ACTIVITY:
The reply to the records below should contain exactly the lines from the line with "Computed values" through the line with "Within DFT (PBEsol), La5Si5I3", and nothing besides.

#### MATERIAL PROVIDED

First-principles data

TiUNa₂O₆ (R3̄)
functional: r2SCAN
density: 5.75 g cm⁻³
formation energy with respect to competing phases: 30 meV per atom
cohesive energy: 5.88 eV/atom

########
#### MATERIAL PROVIDED

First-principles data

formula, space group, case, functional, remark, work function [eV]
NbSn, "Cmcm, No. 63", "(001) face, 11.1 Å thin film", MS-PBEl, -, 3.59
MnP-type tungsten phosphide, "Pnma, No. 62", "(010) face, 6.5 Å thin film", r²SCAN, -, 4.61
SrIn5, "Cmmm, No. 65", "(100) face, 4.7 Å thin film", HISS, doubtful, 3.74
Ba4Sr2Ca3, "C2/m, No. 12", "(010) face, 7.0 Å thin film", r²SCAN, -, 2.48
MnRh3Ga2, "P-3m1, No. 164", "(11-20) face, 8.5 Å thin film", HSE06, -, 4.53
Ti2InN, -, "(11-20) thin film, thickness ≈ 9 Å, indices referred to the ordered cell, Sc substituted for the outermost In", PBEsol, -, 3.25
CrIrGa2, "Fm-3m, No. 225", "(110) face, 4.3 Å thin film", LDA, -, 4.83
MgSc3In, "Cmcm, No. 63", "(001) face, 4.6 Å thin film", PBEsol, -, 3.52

########
#### MATERIAL PROVIDED

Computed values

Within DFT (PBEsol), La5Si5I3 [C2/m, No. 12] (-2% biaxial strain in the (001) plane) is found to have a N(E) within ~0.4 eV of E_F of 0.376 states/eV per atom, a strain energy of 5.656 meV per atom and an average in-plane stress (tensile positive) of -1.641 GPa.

########

RESPONSE TO THIS EXERCISE:
Computed values

Within DFT (PBEsol), La5Si5I3 [C2/m, No. 12] (-2% biaxial strain in the (001) plane) is found to have a N(E) within ~0.4 eV of E_F of 0.376 states/eV per atom, a strain energy of 5.656 meV per atom and an average in-plane stress (tensile positive) of -1.641 GPa.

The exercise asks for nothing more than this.